• Task objective
When you reach the line containing "persistent d-electron local", include it and stop; until then, return each line of the material exactly, starting with the first.
··· Dataset excerpts ···
{"compound": "Co1 Ge1(001) slab", "space_group": "Pnma", "system": "d_slab = 9.1 Å", "method": "DFT (LDA)", "N(E) within ~0.2 eV of E_F [states/eV per atom]": 0.793}
{"compound": "Hf2 Pt1 S2 Se4", "space_group": "Cm", "method": "DFT (LDA)", "remark": "doubtful: it includes the strain energy of another functional's geometry", "formation enthalpy [eV per atom]": -1.11}
{"compound": "Co1 Pd7", "space_group": "Fm-3m", "method": "PBEsol+DMFT", "largest persistent d-electron local moment in the paramagnet [μB]": 1.942, "maximum instantaneous local moment of a d shell [μB]": 2.005}
{"compound": "Co2 Ni2 Pd1(10-11) slab", "space_group": "R-3m", "system": "d_slab = 8.8 Å", "method": "r2SCAN+rVV10", "N(E) within ~0.2 eV of E_F [states/eV per atom]": 0.992, "DOS spin polarization near E_F [%]": -69.63, "largest atomic spin magnetic moment [μB]": 2.099}
{"compound": "Li2 O3 Zr1(100) slab", "space_group": "Cmmm", "system": "d_slab = 4.2 Å", "method": "DFT-PBEsol", "ionization potential (IP) [eV]": 5.80}
{"compound": "CaYS2", "system": "(110) film, about 11 Å thick ({100} on the underlying cubic axes), with Sr for the outermost Ca", "method": "DFT (r2SCAN)", "remark": "doubtful", "electron work function [eV]": 1.60}
{"compound": "Cr1 N2 W1", "space_group": "Cm", "system": "substitutional vanadium impurity at the chromium site, 1 of 8 replaced", "method": "DFT-PBEsol", "substitution energy [eV]": -1.18}
{"compound": "Al3 Co1 Sc2", "space_group": "P6_3/mmc", "system": "Co_Sc (q = 0) center, simulation box of 36 atoms", "method": "DFT-PBEsol", "remark": "doubtful", "cell spin magnetic moment [μB]": 1.43}
{"compound": "B2 O6 Pb1 Ra1", "space_group": "R-3", "system": "F_i (q = 0) center, vs. pure elements, 30 atoms/cell", "method": "r2SCAN+rVV10", "remark": "doubtful: it includes the strain energy of another functional's geometry", "defect formation energy [eV]": -0.77}
{"compound": "Al1 Mg2 Na1 S4(100) slab", "space_group": "I-42m", "system": "d_slab = 9.0 Å", "method": "BLYP", "calculated direct gap E_g,dir [eV]": 2.096}
{"compound": "Ba1 In1 Pt1 Zn1(11-20) slab", "space_group": "R3m", "system": "d_slab = 6.7 Å", "method": "hybrid DFT (HSE06)", "remark": "doubtful: it includes the strain energy of another functional's geometry", "surface energy per unit area [J/m²]": 0.68}
{"compound": "ordered Sn0.5Ge0.5Bi2Te4", "space_group": "P2/m", "system": "two-dimensional crystal, 2L", "method": "rVV10", "CBM effective mass [m0]": 0.10}
{"compound": "Hf1 S3", "space_group": "P2_1/m", "system": "C_S center (site 2 of 3), 1 of 24 replaced", "method": "r2SCAN+rVV10", "substitution energy [eV]": 4.22}
{"compound": "CoPtZn2", "space_group": "Fm-3m", "system": "(110) surface, 10.4 Å film", "method": "DFT-PBEsol", "remark": "doubtful", "surface energy per unit area [J/m²]": 1.80}
{"compound": "Al1 Li2 Rh1", "space_group": "F-43m", "method": "DFT (r2SCAN)", "remark": "doubtful", "imaginary part of the refractive index at 589 nm": 3.832}
{"compound": "Sr2Ni2As2N", "space_group": "C2/m", "system": "(010) surface, 5.9 Å film", "method": "hybrid DFT (HSE06)", "calculated E_g [eV]": 0.00}
{"compound": "In6P2As3Sb", "space_group": "P1", "system": "neutral As-on-In antisite (site 6 of 6), 24-atom cell, from the pure elements", "method": "DFT (r2SCAN)", "defect formation energy [eV]": 1.99}
{"compound": "Hf1 O5 W1", "space_group": "Cc", "system": "Ta_W center, 1 of 4 replaced", "method": "mBEEF", "calculated largest gap near E_F [eV]": 2.154, "calculated E_LUMO − E_HOMO [eV]": 0.638}
{"compound": "ordered Mg0.5Zn0.5O", "space_group": "P-4m2", "method": "SevenNet-l3i5+D3(BJ) (machine-learned potential)", "formation enthalpy [eV per atom]": -2.06}
{"compound": "As1 Be1 P1 Sn1", "space_group": "I2_12_12_1", "method": "DFT (r2SCAN)", "a [Å]": 5.507, "unit cell dimension b [Å]": 5.510, "lattice parameter c [Å]": 11.09}
{"compound": "Al1 Ga2 N3", "space_group": "Pm", "system": "V_N (q = 0) center (site 3 of 6), vs. pure elements, 24 atoms/cell", "method": "DFT-PBEsol", "defect formation energy [eV]": 3.77}
{"compound": "Rb2 Se2 Te1(110) slab", "space_group": "Cmc2_1", "system": "d_slab = 12.7 Å", "method": "N12-SX", "ionization potential (IP) [eV]": 4.29}
{"compound": "C2 N2 Ti5 V3(010) slab", "space_group": "Cm", "system": "d_slab = 10.2 Å", "method": "DFT-PBEsol", "electron work function [eV]": 3.60}
{"compound": "Pt3 Se5 Te3 Zr1", "space_group": "P3m1", "system": "S_Se center (site 5 of 5), 1 of 15 replaced", "method": "r2SCAN+rVV10", "N(E) within ~0.4 eV of E_F [states/eV per atom]": 0.319}
{"compound": "Ca1 Pt1 Zn3", "system": "slab cut parallel to the (110) plane, approximately 10 Å in thickness, {112}-oriented with respect to the parent tetragonal axes", "method": "DFT-PBEsol", "electron work function [eV]": 4.06}
{"compound": "KAsSeO6", "space_group": "P312", "method": "SevenNet-0 (machine-learned potential)", "formation enthalpy [eV per atom]": -1.14}
{"compound": "Mo6 Ta5 Zr1(001) slab", "space_group": "Immm", "system": "d_slab = 20.4 Å", "method": "PET-OMat-S (machine-learned potential)", "surface energy per unit area [J/m²]": 2.62}
{"compound": "Ni1 O3 Sn1(0001) slab", "space_group": "R-3", "system": "d_slab = 9.2 Å", "method": "hybrid DFT (HSE06)", "calculated E_g [eV]": 2.39}
{"compound": "WMo2SnS8", "space_group": "P3m1", "system": "neutral O interstitial, 36-atom cell", "method": "r2SCAN+rVV10", "N(E) within ~0.4 eV of E_F [states/eV per atom]": 0.071}
{"compound": "SnAsSe3", "space_group": "P63mc", "method": "r2SCAN+D3(BJ)", "volume [Å^3/atom]": 24.4}
{"compound": "As2 B1 K3(110) slab", "space_group": "C2/c", "system": "d_slab = 19.0 Å", "method": "DFT-PBEsol", "electron affinity [eV]": 1.64}
{"compound": "Al1 Ca6 Mg5(001) slab", "space_group": "Immm", "system": "d_slab = 8.2 Å", "method": "MVS", "N(E) within ~0.2 eV of E_F [states/eV per atom]": 0.702}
···
• Your solution
{"compound": "Co1 Ge1(001) slab", "space_group": "Pnma", "system": "d_slab = 9.1 Å", "method": "DFT (LDA)", "N(E) within ~0.2 eV of E_F [states/eV per atom]": 0.793}
{"compound": "Hf2 Pt1 S2 Se4", "space_group": "Cm", "method": "DFT (LDA)", "remark": "doubtful: it includes the strain energy of another functional's geometry", "formation enthalpy [eV per atom]": -1.11}
{"compound": "Co1 Pd7", "space_group": "Fm-3m", "method": "PBEsol+DMFT", "largest persistent d-electron local moment in the paramagnet [μB]": 1.942, "maximum instantaneous local moment of a d shell [μB]": 2.005}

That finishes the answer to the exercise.